Task brief: What is the number of lines in the following data that contain "stack"? Answer with the number alone.

Records:
Surrogate-model predictions for materials that may not exist:

ML-DFT (r2SCAN) gives LuB2 on β-Ga2O3(100) an interfacial energy of -3.12 J/m².

ML-DFT (r2SCAN) gives PdPb2 on GaN(10-10) an interfacial energy of 1.57 J/m².

ML-DFT (r2SCAN) gives a MgAu/ZnO(0001) stack an interfacial energy of -2.05 J/m².

ML-DFT (r2SCAN) gives a ZrBi/3C-SiC(100) stack an interfacial energy of 1.72 J/m².

ML-DFT (r2SCAN) predicts that a Ni2P/InAlAs2(110) stack has an interfacial energy of 0.89 J/m².

ML-DFT (r2SCAN) gives Ti2Ga3 on β-Ga2O3(001) an interfacial energy of 0.12 J/m².

ML-DFT (r2SCAN) gives a TaIr3/AlGaAs2(001) stack an interfacial energy of 1.25 J/m².

ML-DFT (r2SCAN) predicts that a Nb6C5/3C-SiC(110) stack has an interfacial energy of 2.62 J/m².

ML-DFT (r2SCAN) predicts that Ni3Si on F-terminated diamond(001) has an interfacial energy of -2.10 J/m².

ML-DFT (r2SCAN) predicts that an ErPt2/Ge(110) stack has an interfacial energy of 0.36 J/m².

ML-DFT (r2SCAN) predicts that a Nb3Te/InGaAs2(110) stack has an interfacial energy of 0.50 J/m².

ML-DFT (r2SCAN) gives a Ta2AlC/GaAs(110) stack an interfacial energy of 0.65 J/m².

ML-DFT (r2SCAN) gives a TaCr2/Ge(100) stack an interfacial energy of 1.02 J/m².

ML-DFT (r2SCAN) gives PdSn on 6H-SiC(0001) an interfacial energy of 1.67 J/m².

ML-DFT (r2SCAN) predicts that a Sc3Si5/Ge(110) stack has an interfacial energy of 0.25 J/m².

ML-DFT (r2SCAN) gives Ta3Au on ZnO(000-1) an interfacial energy of -1.61 J/m².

Reply to the task: 10